## Work task
If a line of the data below holds the string "adsorbed", copy it.

## Listed entries
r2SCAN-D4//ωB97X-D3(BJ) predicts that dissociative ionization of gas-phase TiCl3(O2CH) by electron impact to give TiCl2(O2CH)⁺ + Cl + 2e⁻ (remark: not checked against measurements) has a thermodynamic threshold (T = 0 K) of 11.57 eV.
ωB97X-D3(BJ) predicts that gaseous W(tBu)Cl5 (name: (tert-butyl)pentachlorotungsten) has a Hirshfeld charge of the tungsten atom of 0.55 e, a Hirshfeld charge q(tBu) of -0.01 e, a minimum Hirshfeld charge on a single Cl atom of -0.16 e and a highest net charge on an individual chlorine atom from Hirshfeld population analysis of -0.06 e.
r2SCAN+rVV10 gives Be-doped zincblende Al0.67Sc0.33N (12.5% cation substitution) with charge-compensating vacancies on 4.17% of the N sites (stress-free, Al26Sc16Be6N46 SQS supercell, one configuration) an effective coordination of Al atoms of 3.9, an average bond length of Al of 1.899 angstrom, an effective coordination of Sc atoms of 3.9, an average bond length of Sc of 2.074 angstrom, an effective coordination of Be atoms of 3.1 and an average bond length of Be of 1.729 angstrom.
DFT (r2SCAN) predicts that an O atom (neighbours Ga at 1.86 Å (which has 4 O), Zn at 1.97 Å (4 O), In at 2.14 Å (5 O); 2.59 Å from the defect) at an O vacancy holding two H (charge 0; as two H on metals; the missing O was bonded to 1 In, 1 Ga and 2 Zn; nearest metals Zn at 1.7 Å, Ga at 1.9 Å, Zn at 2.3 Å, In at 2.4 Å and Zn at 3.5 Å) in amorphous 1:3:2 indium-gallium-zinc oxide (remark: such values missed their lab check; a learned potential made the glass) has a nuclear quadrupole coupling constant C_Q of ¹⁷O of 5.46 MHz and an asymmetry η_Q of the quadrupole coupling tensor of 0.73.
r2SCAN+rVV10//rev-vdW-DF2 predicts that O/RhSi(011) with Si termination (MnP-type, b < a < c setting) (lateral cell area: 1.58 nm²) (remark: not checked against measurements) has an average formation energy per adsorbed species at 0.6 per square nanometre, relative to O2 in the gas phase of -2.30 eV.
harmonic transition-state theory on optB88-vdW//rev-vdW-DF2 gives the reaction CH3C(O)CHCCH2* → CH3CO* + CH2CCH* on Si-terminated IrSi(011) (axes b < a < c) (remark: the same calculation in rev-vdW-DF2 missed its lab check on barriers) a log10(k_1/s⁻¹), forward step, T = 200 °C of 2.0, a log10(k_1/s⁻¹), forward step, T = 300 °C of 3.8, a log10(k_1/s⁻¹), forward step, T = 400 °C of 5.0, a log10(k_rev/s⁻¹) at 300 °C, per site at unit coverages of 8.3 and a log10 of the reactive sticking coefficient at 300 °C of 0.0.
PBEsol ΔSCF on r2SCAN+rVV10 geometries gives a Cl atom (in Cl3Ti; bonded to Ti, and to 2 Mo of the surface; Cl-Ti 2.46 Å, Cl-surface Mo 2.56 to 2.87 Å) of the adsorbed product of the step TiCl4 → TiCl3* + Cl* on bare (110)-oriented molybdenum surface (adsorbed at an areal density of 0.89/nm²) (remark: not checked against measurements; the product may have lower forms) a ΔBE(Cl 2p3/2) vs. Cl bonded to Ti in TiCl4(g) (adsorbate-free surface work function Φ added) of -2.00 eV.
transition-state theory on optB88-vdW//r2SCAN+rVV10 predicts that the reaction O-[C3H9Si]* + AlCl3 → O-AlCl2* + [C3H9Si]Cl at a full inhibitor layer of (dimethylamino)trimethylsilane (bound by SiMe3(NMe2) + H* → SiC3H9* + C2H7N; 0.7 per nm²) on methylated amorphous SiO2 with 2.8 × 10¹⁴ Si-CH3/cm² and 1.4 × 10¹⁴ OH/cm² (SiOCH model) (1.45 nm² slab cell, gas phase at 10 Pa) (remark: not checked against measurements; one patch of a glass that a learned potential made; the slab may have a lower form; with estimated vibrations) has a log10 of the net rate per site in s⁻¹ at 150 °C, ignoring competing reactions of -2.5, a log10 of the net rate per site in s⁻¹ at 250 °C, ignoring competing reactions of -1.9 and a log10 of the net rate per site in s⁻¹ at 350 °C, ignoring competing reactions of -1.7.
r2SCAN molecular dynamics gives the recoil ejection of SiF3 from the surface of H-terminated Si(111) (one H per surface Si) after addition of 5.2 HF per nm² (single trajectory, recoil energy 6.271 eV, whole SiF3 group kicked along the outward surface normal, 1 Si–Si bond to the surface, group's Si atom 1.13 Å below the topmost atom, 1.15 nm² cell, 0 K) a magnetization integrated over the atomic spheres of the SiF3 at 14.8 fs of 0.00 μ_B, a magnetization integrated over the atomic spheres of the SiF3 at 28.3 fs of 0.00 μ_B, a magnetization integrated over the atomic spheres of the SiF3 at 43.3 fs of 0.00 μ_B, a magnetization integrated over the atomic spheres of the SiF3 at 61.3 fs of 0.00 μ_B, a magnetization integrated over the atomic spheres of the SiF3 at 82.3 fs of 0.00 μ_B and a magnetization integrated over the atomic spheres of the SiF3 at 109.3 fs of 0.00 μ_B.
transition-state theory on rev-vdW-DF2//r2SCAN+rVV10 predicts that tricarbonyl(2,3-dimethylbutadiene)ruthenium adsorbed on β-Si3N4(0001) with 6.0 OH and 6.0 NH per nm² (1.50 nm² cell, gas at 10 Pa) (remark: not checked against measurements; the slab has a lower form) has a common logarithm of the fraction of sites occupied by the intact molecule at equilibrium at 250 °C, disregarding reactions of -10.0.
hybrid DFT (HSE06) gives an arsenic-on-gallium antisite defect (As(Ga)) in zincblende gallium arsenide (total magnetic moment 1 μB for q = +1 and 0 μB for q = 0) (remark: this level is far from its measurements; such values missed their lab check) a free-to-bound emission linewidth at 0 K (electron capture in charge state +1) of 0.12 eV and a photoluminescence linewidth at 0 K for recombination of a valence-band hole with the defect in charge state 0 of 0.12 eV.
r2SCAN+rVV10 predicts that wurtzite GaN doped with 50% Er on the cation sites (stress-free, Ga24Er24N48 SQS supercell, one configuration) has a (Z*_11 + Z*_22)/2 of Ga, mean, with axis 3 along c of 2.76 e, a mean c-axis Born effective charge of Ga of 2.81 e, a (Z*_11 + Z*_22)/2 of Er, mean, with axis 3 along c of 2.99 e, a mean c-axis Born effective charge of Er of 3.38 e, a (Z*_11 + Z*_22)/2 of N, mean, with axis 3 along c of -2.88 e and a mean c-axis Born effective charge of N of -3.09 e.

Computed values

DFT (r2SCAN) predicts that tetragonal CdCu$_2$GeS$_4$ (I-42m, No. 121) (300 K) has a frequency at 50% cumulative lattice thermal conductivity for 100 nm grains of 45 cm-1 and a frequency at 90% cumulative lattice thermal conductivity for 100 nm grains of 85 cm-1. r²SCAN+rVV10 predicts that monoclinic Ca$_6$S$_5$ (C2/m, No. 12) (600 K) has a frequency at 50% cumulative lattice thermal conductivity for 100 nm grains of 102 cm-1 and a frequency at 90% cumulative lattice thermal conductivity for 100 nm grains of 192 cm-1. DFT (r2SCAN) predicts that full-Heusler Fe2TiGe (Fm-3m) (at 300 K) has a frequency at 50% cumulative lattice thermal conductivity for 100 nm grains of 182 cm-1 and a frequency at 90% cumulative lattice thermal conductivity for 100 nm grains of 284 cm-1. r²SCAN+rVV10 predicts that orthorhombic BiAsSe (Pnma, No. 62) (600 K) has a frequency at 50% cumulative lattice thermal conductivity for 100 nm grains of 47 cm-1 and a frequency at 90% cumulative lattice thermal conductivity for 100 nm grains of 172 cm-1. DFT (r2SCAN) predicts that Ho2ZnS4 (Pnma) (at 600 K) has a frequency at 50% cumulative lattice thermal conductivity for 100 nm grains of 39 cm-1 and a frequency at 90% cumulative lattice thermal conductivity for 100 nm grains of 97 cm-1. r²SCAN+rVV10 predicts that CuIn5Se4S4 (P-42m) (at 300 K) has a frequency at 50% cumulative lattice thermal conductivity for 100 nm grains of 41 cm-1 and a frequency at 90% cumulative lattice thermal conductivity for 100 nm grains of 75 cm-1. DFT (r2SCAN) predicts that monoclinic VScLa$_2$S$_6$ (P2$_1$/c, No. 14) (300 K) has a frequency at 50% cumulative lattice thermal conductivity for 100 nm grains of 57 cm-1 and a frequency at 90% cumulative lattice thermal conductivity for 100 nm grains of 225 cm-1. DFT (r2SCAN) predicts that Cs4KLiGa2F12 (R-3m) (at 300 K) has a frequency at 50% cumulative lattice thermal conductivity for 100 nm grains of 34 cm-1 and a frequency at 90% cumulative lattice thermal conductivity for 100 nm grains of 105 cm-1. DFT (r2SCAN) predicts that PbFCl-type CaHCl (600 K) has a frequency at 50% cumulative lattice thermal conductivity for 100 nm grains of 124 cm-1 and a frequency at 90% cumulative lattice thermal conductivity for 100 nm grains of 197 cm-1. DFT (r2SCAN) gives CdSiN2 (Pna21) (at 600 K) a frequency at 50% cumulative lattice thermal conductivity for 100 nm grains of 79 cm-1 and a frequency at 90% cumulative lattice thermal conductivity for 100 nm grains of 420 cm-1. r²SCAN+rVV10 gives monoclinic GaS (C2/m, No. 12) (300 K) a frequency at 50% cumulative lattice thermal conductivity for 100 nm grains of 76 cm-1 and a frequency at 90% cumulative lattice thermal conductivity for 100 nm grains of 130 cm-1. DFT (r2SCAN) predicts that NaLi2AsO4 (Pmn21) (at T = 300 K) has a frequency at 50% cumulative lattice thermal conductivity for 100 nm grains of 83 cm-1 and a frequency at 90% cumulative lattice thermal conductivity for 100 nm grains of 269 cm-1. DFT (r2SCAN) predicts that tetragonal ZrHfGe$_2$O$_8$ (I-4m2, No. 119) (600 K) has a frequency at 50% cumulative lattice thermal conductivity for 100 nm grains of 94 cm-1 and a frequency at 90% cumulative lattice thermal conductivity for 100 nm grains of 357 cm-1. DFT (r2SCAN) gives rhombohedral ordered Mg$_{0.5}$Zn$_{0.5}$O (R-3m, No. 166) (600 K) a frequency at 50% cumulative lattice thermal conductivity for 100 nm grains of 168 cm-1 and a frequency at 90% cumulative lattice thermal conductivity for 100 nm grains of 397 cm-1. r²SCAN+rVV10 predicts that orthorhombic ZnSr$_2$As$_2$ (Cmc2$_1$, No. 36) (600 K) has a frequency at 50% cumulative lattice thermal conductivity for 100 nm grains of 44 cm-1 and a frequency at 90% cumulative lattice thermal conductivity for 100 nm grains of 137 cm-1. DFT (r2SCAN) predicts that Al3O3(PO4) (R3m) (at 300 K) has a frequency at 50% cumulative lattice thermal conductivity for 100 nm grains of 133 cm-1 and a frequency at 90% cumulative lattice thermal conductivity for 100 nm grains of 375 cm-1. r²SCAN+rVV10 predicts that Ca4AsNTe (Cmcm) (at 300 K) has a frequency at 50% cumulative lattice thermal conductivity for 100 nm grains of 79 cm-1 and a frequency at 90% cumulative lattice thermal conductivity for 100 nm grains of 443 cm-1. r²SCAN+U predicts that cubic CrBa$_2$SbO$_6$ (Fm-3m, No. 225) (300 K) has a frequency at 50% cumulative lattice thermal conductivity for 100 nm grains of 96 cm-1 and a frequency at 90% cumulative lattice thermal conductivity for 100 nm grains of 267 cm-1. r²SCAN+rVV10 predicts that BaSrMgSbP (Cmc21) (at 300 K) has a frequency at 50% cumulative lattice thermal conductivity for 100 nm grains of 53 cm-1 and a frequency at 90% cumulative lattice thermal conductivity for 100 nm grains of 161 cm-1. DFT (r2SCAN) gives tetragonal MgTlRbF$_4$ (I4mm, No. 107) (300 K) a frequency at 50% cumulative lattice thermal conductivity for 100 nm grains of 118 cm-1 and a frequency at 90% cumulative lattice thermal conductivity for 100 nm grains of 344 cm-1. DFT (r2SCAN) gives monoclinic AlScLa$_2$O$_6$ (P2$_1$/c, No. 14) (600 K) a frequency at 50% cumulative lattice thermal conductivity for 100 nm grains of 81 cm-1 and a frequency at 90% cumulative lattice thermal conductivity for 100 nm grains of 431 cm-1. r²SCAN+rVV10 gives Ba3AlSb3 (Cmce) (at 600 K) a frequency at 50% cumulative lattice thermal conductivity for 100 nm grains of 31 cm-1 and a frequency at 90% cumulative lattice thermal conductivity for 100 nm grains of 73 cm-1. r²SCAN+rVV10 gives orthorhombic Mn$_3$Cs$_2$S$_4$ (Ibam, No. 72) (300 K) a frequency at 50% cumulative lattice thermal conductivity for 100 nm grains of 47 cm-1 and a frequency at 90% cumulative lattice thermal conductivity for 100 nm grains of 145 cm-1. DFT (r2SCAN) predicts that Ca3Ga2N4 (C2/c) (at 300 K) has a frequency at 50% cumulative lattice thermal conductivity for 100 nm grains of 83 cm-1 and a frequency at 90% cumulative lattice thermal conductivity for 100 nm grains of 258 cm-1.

## Answer to the problem
r2SCAN+rVV10//rev-vdW-DF2 predicts that O/RhSi(011) with Si termination (MnP-type, b < a < c setting) (lateral cell area: 1.58 nm²) (remark: not checked against measurements) has an average formation energy per adsorbed species at 0.6 per square nanometre, relative to O2 in the gas phase of -2.30 eV.
PBEsol ΔSCF on r2SCAN+rVV10 geometries gives a Cl atom (in Cl3Ti; bonded to Ti, and to 2 Mo of the surface; Cl-Ti 2.46 Å, Cl-surface Mo 2.56 to 2.87 Å) of the adsorbed product of the step TiCl4 → TiCl3* + Cl* on bare (110)-oriented molybdenum surface (adsorbed at an areal density of 0.89/nm²) (remark: not checked against measurements; the product may have lower forms) a ΔBE(Cl 2p3/2) vs. Cl bonded to Ti in TiCl4(g) (adsorbate-free surface work function Φ added) of -2.00 eV.
transition-state theory on rev-vdW-DF2//r2SCAN+rVV10 predicts that tricarbonyl(2,3-dimethylbutadiene)ruthenium adsorbed on β-Si3N4(0001) with 6.0 OH and 6.0 NH per nm² (1.50 nm² cell, gas at 10 Pa) (remark: not checked against measurements; the slab has a lower form) has a common logarithm of the fraction of sites occupied by the intact molecule at equilibrium at 250 °C, disregarding reactions of -10.0.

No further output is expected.